**WHAT TO DO**
Nothing but the lines from the one containing "19. Sn2Ge2SeTe3 (Cm, no." through the end of the data below may appear in the response, each one exact.

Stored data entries
*-*-*

Calculated properties

1. CuRb5O2Te (P4/mmm, no. 123): HSE06 hybrid DFT optical absorption threshold at 10 per micron 3.839 eV, reflectivity R(λ = 589 nm) 9.049 %, optical constant n at 589 nm 1.861, Im(ñ) at 589 nm 0.000, optical constant n at 193 nm 1.805, Im(ñ) at 193 nm 1.143
2. Al2Ga2TeSeS2 (Cm): r2SCAN+D3(BJ) optical absorption threshold at 10 per micron 2.971 eV, reflectivity R(λ = 589 nm) 23.90 %, optical constant n at 589 nm 2.912, Im(ñ) at 589 nm 0.045, optical constant n at 193 nm 1.964, Im(ñ) at 193 nm 2.500
3. orthorhombic CaZrO3 (Pnma): HSE06 hybrid DFT optical absorption threshold at 10 per micron 5.997 eV, reflectivity R(λ = 589 nm) 11.21 %, optical constant n at 589 nm 2.007, Im(ñ) at 589 nm 0.000, optical constant n at 193 nm 2.812, Im(ñ) at 193 nm 0.425 [experiment: refractive index = 2.05 (orthorhombic perovskite, at 589 nm, least principal value)]
4. Bi2LiNa5O8 (Cmmm, no. 65): GGA-PBEsol (remark: doubtful: it relaxed to a cell whose proportions differ from the given one's by over 8%) optical absorption threshold at 10 per micron 1.996 eV, reflectivity R(λ = 589 nm) 20.55 %, optical constant n at 589 nm 2.518, Im(ñ) at 589 nm 0.547, optical constant n at 193 nm 1.675, Im(ñ) at 193 nm 1.183
5. Zn4STe3 (Cm): r2SCAN meta-GGA optical absorption threshold at 10 per micron 3.037 eV, reflectivity R(λ = 589 nm) 24.48 %, optical constant n at 589 nm 2.955, Im(ñ) at 589 nm 0.090, optical constant n at 193 nm 1.822, Im(ñ) at 193 nm 2.244
6. cadmium(II) oxide (CdO) (Pm-3n, no. 223), v_O^× defect, periodic cell with 24 atoms: GGA-PBEsol optical absorption threshold at 10 per micron 1.221 eV, reflectivity R(λ = 589 nm) 21.66 %, optical constant n at 589 nm 1.954, Im(ñ) at 589 nm 1.118, optical constant n at 193 nm 1.661, Im(ñ) at 193 nm 0.626
7. Sc4Si3GeO14 (R-3m, no. 166): GGA-PBEsol optical absorption threshold at 10 per micron 4.693 eV, reflectivity R(λ = 589 nm) 14.28 %, optical constant n at 589 nm 2.215, Im(ñ) at 589 nm 0.000, optical constant n at 193 nm 2.521, Im(ñ) at 193 nm 1.158
8. AgH4WNS4 (I-4): mBJ optical absorption threshold at 10 per micron 2.286 eV, reflectivity R(λ = 589 nm) 25.13 %, optical constant n at 589 nm 3.010, Im(ñ) at 589 nm 0.029, optical constant n at 193 nm 1.803, Im(ñ) at 193 nm 1.146
9. Sn4Ir4Ti4Li3Na (P-43m, no. 215): r2SCAN meta-GGA optical absorption threshold at 10 per micron 1.713 eV, reflectivity R(λ = 589 nm) 56.41 %, optical constant n at 589 nm 6.075, Im(ñ) at 589 nm 2.385, optical constant n at 193 nm 1.820, Im(ñ) at 193 nm 2.121
10. Ge4SeTe3 (Pm, no. 6): GW (G0W0 from HSE06) (remark: doubtful) optical absorption threshold at 10 per micron 0.658 eV, reflectivity R(λ = 589 nm) 69.97 %, optical constant n at 589 nm 3.916, Im(ñ) at 589 nm 5.291, optical constant n at 193 nm 1.022, Im(ñ) at 193 nm 2.182
11. AgScSrSe3 (Cmcm, no. 63): HSE06 hybrid DFT optical absorption threshold at 10 per micron 2.895 eV, reflectivity R(λ = 589 nm) 25.27 %, optical constant n at 589 nm 3.020, Im(ñ) at 589 nm 0.075, optical constant n at 193 nm 2.092, Im(ñ) at 193 nm 1.528
12. SnSiC4N8 (P-43m, no. 215): GGA-PBEsol optical absorption threshold at 10 per micron 4.601 eV, reflectivity R(λ = 589 nm) 6.781 %, optical constant n at 589 nm 1.704, Im(ñ) at 589 nm 0.000, optical constant n at 193 nm 0.934, Im(ñ) at 193 nm 1.008
13. NbTa3Sc4O16 (C2, no. 5): GGA-PBEsol optical absorption threshold at 10 per micron 3.965 eV, reflectivity R(λ = 589 nm) 18.02 %, optical constant n at 589 nm 2.476, Im(ñ) at 589 nm 0.000, optical constant n at 193 nm 1.954, Im(ñ) at 193 nm 1.681
14. Sc2TaNbO8 (P2): r2SCAN meta-GGA optical absorption threshold at 10 per micron 4.288 eV, reflectivity R(λ = 589 nm) 15.81 %, optical constant n at 589 nm 2.321, Im(ñ) at 589 nm 0.000, optical constant n at 193 nm 2.334, Im(ñ) at 193 nm 1.558
15. SnHfLi4Na4O8 (P-1, no. 2): HSE12 optical absorption threshold at 10 per micron 5.843 eV, reflectivity R(λ = 589 nm) 6.462 %, optical constant n at 589 nm 1.682, Im(ñ) at 589 nm 0.000, optical constant n at 193 nm 1.985, Im(ñ) at 193 nm 0.265
16. Ag2SiSTe2 (Cmc21): MN12-SX optical absorption threshold at 10 per micron 2.391 eV, reflectivity R(λ = 589 nm) 29.81 %, optical constant n at 589 nm 3.404, Im(ñ) at 589 nm 0.055, optical constant n at 193 nm 2.103, Im(ñ) at 193 nm 1.827
17. Rb2Tl4TaNbSe8 (P-42m): r2SCAN meta-GGA optical absorption threshold at 10 per micron 2.700 eV, reflectivity R(λ = 589 nm) 24.32 %, optical constant n at 589 nm 2.946, Im(ñ) at 589 nm 0.000, optical constant n at 193 nm 1.351, Im(ñ) at 193 nm 1.696
18. InZnNO (Pca2_1, no. 29): N12-SX optical absorption threshold at 10 per micron 1.982 eV, reflectivity R(λ = 589 nm) 19.00 %, optical constant n at 589 nm 2.395, Im(ñ) at 589 nm 0.548, optical constant n at 193 nm 2.334, Im(ñ) at 193 nm 1.019
19. Sn2Ge2SeTe3 (Cm, no. 8): GGA-PBEsol optical absorption threshold at 10 per micron 0.717 eV, reflectivity R(λ = 589 nm) 75.02 %, optical constant n at 589 nm 3.352, Im(ñ) at 589 nm 5.894, optical constant n at 193 nm 1.089, Im(ñ) at 193 nm 1.951
20. Sr2GeAs2 (P2_1/c, no. 14): mBEEF optical absorption threshold at 10 per micron 1.467 eV, reflectivity R(λ = 589 nm) 34.67 %, Im(ñ) at 589 nm 1.010, optical constant n at 193 nm 1.445, Im(ñ) at 193 nm 1.947
21. Cu2ZnGa2S5 (Cm): r2SCAN meta-GGA optical absorption threshold at 10 per micron 2.616 eV, reflectivity R(λ = 589 nm) 24.23 %, optical constant n at 589 nm 2.909, Im(ñ) at 589 nm 0.277, optical constant n at 193 nm 2.666, Im(ñ) at 193 nm 1.758
22. Rh2P2SeS (P2_1, no. 4): r2SCAN meta-GGA optical absorption threshold at 10 per micron 1.941 eV, reflectivity R(λ = 589 nm) 51.71 %, optical constant n at 589 nm 5.819, Im(ñ) at 589 nm 1.305, optical constant n at 193 nm 1.631, Im(ñ) at 193 nm 2.254
23. Al3Ga2P5 (Cm, no. 8): r2SCAN meta-GGA optical absorption threshold at 10 per micron 3.462 eV, reflectivity R(λ = 589 nm) 26.88 %, optical constant n at 589 nm 3.153, Im(ñ) at 589 nm 0.000, optical constant n at 193 nm 1.603, Im(ñ) at 193 nm 3.047
24. Bi2La2O4IBr3 (I4mm, no. 107): GW (G0W0 from r2SCAN) optical absorption threshold at 10 per micron 4.941 eV, reflectivity R(λ = 589 nm) 14.90 %, optical constant n at 589 nm 2.257, Im(ñ) at 589 nm 0.000, optical constant n at 193 nm 3.028, Im(ñ) at 193 nm 1.345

*-*-*

**SOLUTION TO THIS TASK**
19. Sn2Ge2SeTe3 (Cm, no. 8): GGA-PBEsol optical absorption threshold at 10 per micron 0.717 eV, reflectivity R(λ = 589 nm) 75.02 %, optical constant n at 589 nm 3.352, Im(ñ) at 589 nm 5.894, optical constant n at 193 nm 1.089, Im(ñ) at 193 nm 1.951
20. Sr2GeAs2 (P2_1/c, no. 14): mBEEF optical absorption threshold at 10 per micron 1.467 eV, reflectivity R(λ = 589 nm) 34.67 %, Im(ñ) at 589 nm 1.010, optical constant n at 193 nm 1.445, Im(ñ) at 193 nm 1.947
21. Cu2ZnGa2S5 (Cm): r2SCAN meta-GGA optical absorption threshold at 10 per micron 2.616 eV, reflectivity R(λ = 589 nm) 24.23 %, optical constant n at 589 nm 2.909, Im(ñ) at 589 nm 0.277, optical constant n at 193 nm 2.666, Im(ñ) at 193 nm 1.758
22. Rh2P2SeS (P2_1, no. 4): r2SCAN meta-GGA optical absorption threshold at 10 per micron 1.941 eV, reflectivity R(λ = 589 nm) 51.71 %, optical constant n at 589 nm 5.819, Im(ñ) at 589 nm 1.305, optical constant n at 193 nm 1.631, Im(ñ) at 193 nm 2.254
23. Al3Ga2P5 (Cm, no. 8): r2SCAN meta-GGA optical absorption threshold at 10 per micron 3.462 eV, reflectivity R(λ = 589 nm) 26.88 %, optical constant n at 589 nm 3.153, Im(ñ) at 589 nm 0.000, optical constant n at 193 nm 1.603, Im(ñ) at 193 nm 3.047
24. Bi2La2O4IBr3 (I4mm, no. 107): GW (G0W0 from r2SCAN) optical absorption threshold at 10 per micron 4.941 eV, reflectivity R(λ = 589 nm) 14.90 %, optical constant n at 589 nm 2.257, Im(ñ) at 589 nm 0.000, optical constant n at 193 nm 3.028, Im(ñ) at 193 nm 1.345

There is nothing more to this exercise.